REQUIRED WORK
Give the listing again in full, exactly as it appears.

MATERIAL PROVIDED
A fitted model's guesses for known or invented materials

According to ML-r2SCAN, P2ScAg [Imm2, no. 44] has a wavelength at the reflectance minimum of 552 nm.
According to ML-r2SCAN, Cu4ZnAl [Pmmn, no. 59] has a wavelength at the reflectance minimum of 470 nm.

WRITTEN RESPONSE
A fitted model's guesses for known or invented materials

According to ML-r2SCAN, P2ScAg [Imm2, no. 44] has a wavelength at the reflectance minimum of 552 nm.
According to ML-r2SCAN, Cu4ZnAl [Pmmn, no. 59] has a wavelength at the reflectance minimum of 470 nm.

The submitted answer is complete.